** WHAT YOU HAVE TO DO **
Every line of the data is to be transcribed without error.

Saved entries:

..........

Calculated properties

| Crystal | Space group | Method | Remark | Top optical phonon [cm-1] |
|---|---|---|---|---|
| ordered InP0.5As0.25Sb0.25 | #121 | GGA-PBEsol | without LO-TO splitting | 299 |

First-principles data

Mn3Fe (space group Immm) by r2SCAN+rVV10 -> energy gain of noncollinear order over the lowest collinear state 13.5 meV per magnetic atom, energy gain of noncollinear order at fixed geometry 7.0 meV per magnetic atom, E(lowest coplanar or collinear) − E(noncoplanar) 0.0 meV per magnetic atom, energy gain of the lowest magnetic state found (collinear or noncollinear) over the trial's own order 13.5 meV per magnetic atom, angle between the nearest non-collinear spins 96 deg, net magnetic moment per magnetic atom with unconstrained spin directions 0.00 μ_B
Cu2O(SO4) (space group C2/m) by r2SCAN meta-GGA -> energy gain of noncollinear order over the lowest collinear state 0.0 meV per magnetic atom, energy gain of noncollinear order at fixed geometry 0.6 meV per magnetic atom, E(lowest coplanar or collinear) − E(noncoplanar) 0.0 meV per magnetic atom, energy gain of the lowest magnetic state found (collinear or noncollinear) over the trial's own order 0.0 meV per magnetic atom, net magnetic moment per magnetic atom with unconstrained spin directions 0.00 μ_B, net magnetization μ₀M with unconstrained spin directions 0.00 T
double perovskite La2FeCrO6 (space group P21/c) by r2SCAN+U -> energy gain of noncollinear order over the lowest collinear state 0.0 meV per magnetic atom, energy gain of noncollinear order at fixed geometry 0.0 meV per magnetic atom, E(lowest coplanar or collinear) − E(noncoplanar) 0.0 meV per magnetic atom, energy gain of the lowest magnetic state found (collinear or noncollinear) over the trial's own order 0.0 meV per magnetic atom, net magnetic moment per magnetic atom with unconstrained spin directions 1.00 μ_B, net magnetization μ₀M with unconstrained spin directions 0.19 T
First-principles data

As2SSb2SeTe4 [#10] | HSE06+D3(BJ) | isotropic shear modulus μ (Hill approximation) 31.01 GPa | Hill-averaged Young's modulus 75.81 GPa | polycrystalline Poisson's ratio ν (Hill average) 0.222
AgSc2Si2 [#127] | PET-OMAD-S (machine-learned potential) | isotropic shear modulus μ (Hill approximation) 69.58 GPa | Hill-averaged Young's modulus 168.3 GPa | elastic stiffness coefficient c11 167.8 GPa | elastic stiffness coefficient c12 39.12 GPa | elastic stiffness coefficient c13 71.16 GPa | elastic stiffness coefficient c33 176.5 GPa
CoP2RuZr [#119] | PET-OMat-S (machine-learned potential) | isotropic shear modulus μ (Hill approximation) 70.21 GPa | Hill-averaged Young's modulus 188.0 GPa | elastic stiffness coefficient c11 289.6 GPa | elastic stiffness coefficient c12 143.4 GPa | elastic stiffness coefficient c13 139.4 GPa | elastic stiffness coefficient c33 327.6 GPa
Sr2Ge (distrontium germanide) [#225] | PET-OMAD-S (machine-learned potential) | isotropic shear modulus μ (Hill approximation) 12.26 GPa | Hill-averaged Young's modulus 31.41 GPa | elastic stiffness coefficient c11 53.62 GPa | elastic stiffness coefficient c12 9.07 GPa | elastic stiffness coefficient c44 8.03 GPa | polycrystalline Poisson's ratio ν (Hill average) 0.281
CsRb2KH4 [Cmmm] | PET-OMat-S (machine-learned potential) | isotropic shear modulus μ (Hill approximation) 8.20 GPa | Hill-averaged Young's modulus 19.83 GPa | highest Gamma-point phonon wavenumber of the calculated cell 700.2 cm^-1 | mixing energy relative to Rb3KH4 and Cs3KH4 in the Cmmm structure 0.599 meV/atom | polycrystalline Poisson's ratio ν (Hill average) 0.208 | longitudinal sound velocity vl (polycrystalline) 2.931 km s⁻¹
AsBa2Cs2Sb [#99] | PET-OMAD-S (machine-learned potential) | isotropic shear modulus μ (Hill approximation) 3.71 GPa | Hill-averaged Young's modulus 10.20 GPa | elastic stiffness coefficient c11 23.83 GPa | elastic stiffness coefficient c12 3.43 GPa | elastic stiffness coefficient c13 10.90 GPa | elastic stiffness coefficient c33 23.92 GPa
Ag3CaGa2 [#191] | PET-OMat-S (machine-learned potential) | isotropic shear modulus μ (Hill approximation) 26.71 GPa | Hill-averaged Young's modulus 70.69 GPa | elastic stiffness coefficient c11 102.2 GPa | elastic stiffness coefficient c12 54.07 GPa | elastic stiffness coefficient c13 40.82 GPa | elastic stiffness coefficient c33 125.2 GPa
CaGeAs2O8 [C2/m] | PBEsol | isotropic shear modulus μ (Hill approximation) 49.34 GPa | Hill-averaged Young's modulus 120.2 GPa | polycrystalline Poisson's ratio ν (Hill average) 0.218 | longitudinal sound velocity vl (polycrystalline) 5.616 km s⁻¹ | shear sound speed (polycrystalline) 3.371 km s⁻¹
{"formula": "In3Al2P4Sb", "sg": "Imm2, #44", "xc": "r2SCAN meta-GGA", "atomic volume [A^3/atom]": 25.2}
{"formula": "InGa2AsSb2", "sg": "Cm, #8", "xc": "DFT (PBEsol)", "atomic volume [A^3/atom]": 28.3}
{"formula": "AlB2N3", "sg": "P-4m2, #115", "case": "(001) plane strained biaxially by +1%", "xc": "HSE06 hybrid DFT", "atomic volume [A^3/atom]": 7.3}
{"formula": "Ta2CrMn2Co", "sg": "C2/m, #12", "xc": "DFT (PBEsol)", "atomic volume [A^3/atom]": 12.7}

Calculated properties

r2SCAN meta-GGA gives InAg (#12) (under biaxial strain of +3% in the (001) plane, other dimensions fixed) a DOS within ~0.2 eV of EF of 0.313 states/eV per atom, a Fermi velocity averaged over the Fermi surface of 12.21 10⁵ m/s, an E_strain of 14.77 meV atom⁻¹ and a mean in-plane normal stress in the tension-positive convention of 3.376 GPa.

DFT (PBEsol) predicts that InLiO₂ (#141) (biaxially strained by +2.4% in the (001) plane) has a calculated direct band gap of 2.404 eV.

PBE+D3 gives InB₂P₃ (#146) (under biaxial strain of +2% in the (11-20) plane, other dimensions fixed) a harmonic average of the effective mass of holes over crystal directions of 0.362 m0.

r2SCAN+rVV10 predicts that Pb2BiTaO6 (Amm2) (+2.4% biaxial strain in the (001) plane) has a calculated band gap of 2.07 eV.

MACE-MPA-0 (machine-learned potential) gives B₂NP (#156) (+1% strain applied along the [1-100] axis) a lowest zone-center optical phonon frequency (negative if imaginary) of 268.9 cm⁻¹.

DFT (PBE) gives Al₂Ga₃As₄P (#160) (remark: doubtful) an average ε∞ of 11.65 and a directionally averaged long-wavelength refractive index of 3.414.

DFT-LDA gives SiGe (P3m1) a second-order elastic constant C33 of 188.0 GPa and a second-order elastic constant C44 of 48.13 GPa.

DFT-LDA predicts that PbSiO₄ (#65) has a bulk modulus K of 219 GPa.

{"compound": "triclinic aluminum vanadate (AlVO4)", "space_group": "P-1", "method": "DFT-r2SCAN", "energy given off in reacting with ice [eV per molecule]": 0.10, "mass that the first step takes up from ice [%]": 12.7}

..........

** RESULT OF THE EXERCISE **
Calculated properties

| Crystal | Space group | Method | Remark | Top optical phonon [cm-1] |
|---|---|---|---|---|
| ordered InP0.5As0.25Sb0.25 | #121 | GGA-PBEsol | without LO-TO splitting | 299 |

First-principles data

Mn3Fe (space group Immm) by r2SCAN+rVV10 -> energy gain of noncollinear order over the lowest collinear state 13.5 meV per magnetic atom, energy gain of noncollinear order at fixed geometry 7.0 meV per magnetic atom, E(lowest coplanar or collinear) − E(noncoplanar) 0.0 meV per magnetic atom, energy gain of the lowest magnetic state found (collinear or noncollinear) over the trial's own order 13.5 meV per magnetic atom, angle between the nearest non-collinear spins 96 deg, net magnetic moment per magnetic atom with unconstrained spin directions 0.00 μ_B
Cu2O(SO4) (space group C2/m) by r2SCAN meta-GGA -> energy gain of noncollinear order over the lowest collinear state 0.0 meV per magnetic atom, energy gain of noncollinear order at fixed geometry 0.6 meV per magnetic atom, E(lowest coplanar or collinear) − E(noncoplanar) 0.0 meV per magnetic atom, energy gain of the lowest magnetic state found (collinear or noncollinear) over the trial's own order 0.0 meV per magnetic atom, net magnetic moment per magnetic atom with unconstrained spin directions 0.00 μ_B, net magnetization μ₀M with unconstrained spin directions 0.00 T
double perovskite La2FeCrO6 (space group P21/c) by r2SCAN+U -> energy gain of noncollinear order over the lowest collinear state 0.0 meV per magnetic atom, energy gain of noncollinear order at fixed geometry 0.0 meV per magnetic atom, E(lowest coplanar or collinear) − E(noncoplanar) 0.0 meV per magnetic atom, energy gain of the lowest magnetic state found (collinear or noncollinear) over the trial's own order 0.0 meV per magnetic atom, net magnetic moment per magnetic atom with unconstrained spin directions 1.00 μ_B, net magnetization μ₀M with unconstrained spin directions 0.19 T
First-principles data

As2SSb2SeTe4 [#10] | HSE06+D3(BJ) | isotropic shear modulus μ (Hill approximation) 31.01 GPa | Hill-averaged Young's modulus 75.81 GPa | polycrystalline Poisson's ratio ν (Hill average) 0.222
AgSc2Si2 [#127] | PET-OMAD-S (machine-learned potential) | isotropic shear modulus μ (Hill approximation) 69.58 GPa | Hill-averaged Young's modulus 168.3 GPa | elastic stiffness coefficient c11 167.8 GPa | elastic stiffness coefficient c12 39.12 GPa | elastic stiffness coefficient c13 71.16 GPa | elastic stiffness coefficient c33 176.5 GPa
CoP2RuZr [#119] | PET-OMat-S (machine-learned potential) | isotropic shear modulus μ (Hill approximation) 70.21 GPa | Hill-averaged Young's modulus 188.0 GPa | elastic stiffness coefficient c11 289.6 GPa | elastic stiffness coefficient c12 143.4 GPa | elastic stiffness coefficient c13 139.4 GPa | elastic stiffness coefficient c33 327.6 GPa
Sr2Ge (distrontium germanide) [#225] | PET-OMAD-S (machine-learned potential) | isotropic shear modulus μ (Hill approximation) 12.26 GPa | Hill-averaged Young's modulus 31.41 GPa | elastic stiffness coefficient c11 53.62 GPa | elastic stiffness coefficient c12 9.07 GPa | elastic stiffness coefficient c44 8.03 GPa | polycrystalline Poisson's ratio ν (Hill average) 0.281
CsRb2KH4 [Cmmm] | PET-OMat-S (machine-learned potential) | isotropic shear modulus μ (Hill approximation) 8.20 GPa | Hill-averaged Young's modulus 19.83 GPa | highest Gamma-point phonon wavenumber of the calculated cell 700.2 cm^-1 | mixing energy relative to Rb3KH4 and Cs3KH4 in the Cmmm structure 0.599 meV/atom | polycrystalline Poisson's ratio ν (Hill average) 0.208 | longitudinal sound velocity vl (polycrystalline) 2.931 km s⁻¹
AsBa2Cs2Sb [#99] | PET-OMAD-S (machine-learned potential) | isotropic shear modulus μ (Hill approximation) 3.71 GPa | Hill-averaged Young's modulus 10.20 GPa | elastic stiffness coefficient c11 23.83 GPa | elastic stiffness coefficient c12 3.43 GPa | elastic stiffness coefficient c13 10.90 GPa | elastic stiffness coefficient c33 23.92 GPa
Ag3CaGa2 [#191] | PET-OMat-S (machine-learned potential) | isotropic shear modulus μ (Hill approximation) 26.71 GPa | Hill-averaged Young's modulus 70.69 GPa | elastic stiffness coefficient c11 102.2 GPa | elastic stiffness coefficient c12 54.07 GPa | elastic stiffness coefficient c13 40.82 GPa | elastic stiffness coefficient c33 125.2 GPa
CaGeAs2O8 [C2/m] | PBEsol | isotropic shear modulus μ (Hill approximation) 49.34 GPa | Hill-averaged Young's modulus 120.2 GPa | polycrystalline Poisson's ratio ν (Hill average) 0.218 | longitudinal sound velocity vl (polycrystalline) 5.616 km s⁻¹ | shear sound speed (polycrystalline) 3.371 km s⁻¹
{"formula": "In3Al2P4Sb", "sg": "Imm2, #44", "xc": "r2SCAN meta-GGA", "atomic volume [A^3/atom]": 25.2}
{"formula": "InGa2AsSb2", "sg": "Cm, #8", "xc": "DFT (PBEsol)", "atomic volume [A^3/atom]": 28.3}
{"formula": "AlB2N3", "sg": "P-4m2, #115", "case": "(001) plane strained biaxially by +1%", "xc": "HSE06 hybrid DFT", "atomic volume [A^3/atom]": 7.3}
{"formula": "Ta2CrMn2Co", "sg": "C2/m, #12", "xc": "DFT (PBEsol)", "atomic volume [A^3/atom]": 12.7}

Calculated properties

r2SCAN meta-GGA gives InAg (#12) (under biaxial strain of +3% in the (001) plane, other dimensions fixed) a DOS within ~0.2 eV of EF of 0.313 states/eV per atom, a Fermi velocity averaged over the Fermi surface of 12.21 10⁵ m/s, an E_strain of 14.77 meV atom⁻¹ and a mean in-plane normal stress in the tension-positive convention of 3.376 GPa.

DFT (PBEsol) predicts that InLiO₂ (#141) (biaxially strained by +2.4% in the (001) plane) has a calculated direct band gap of 2.404 eV.

PBE+D3 gives InB₂P₃ (#146) (under biaxial strain of +2% in the (11-20) plane, other dimensions fixed) a harmonic average of the effective mass of holes over crystal directions of 0.362 m0.

r2SCAN+rVV10 predicts that Pb2BiTaO6 (Amm2) (+2.4% biaxial strain in the (001) plane) has a calculated band gap of 2.07 eV.

MACE-MPA-0 (machine-learned potential) gives B₂NP (#156) (+1% strain applied along the [1-100] axis) a lowest zone-center optical phonon frequency (negative if imaginary) of 268.9 cm⁻¹.

DFT (PBE) gives Al₂Ga₃As₄P (#160) (remark: doubtful) an average ε∞ of 11.65 and a directionally averaged long-wavelength refractive index of 3.414.

DFT-LDA gives SiGe (P3m1) a second-order elastic constant C33 of 188.0 GPa and a second-order elastic constant C44 of 48.13 GPa.

DFT-LDA predicts that PbSiO₄ (#65) has a bulk modulus K of 219 GPa.

{"compound": "triclinic aluminum vanadate (AlVO4)", "space_group": "P-1", "method": "DFT-r2SCAN", "energy given off in reacting with ice [eV per molecule]": 0.10, "mass that the first step takes up from ice [%]": 12.7}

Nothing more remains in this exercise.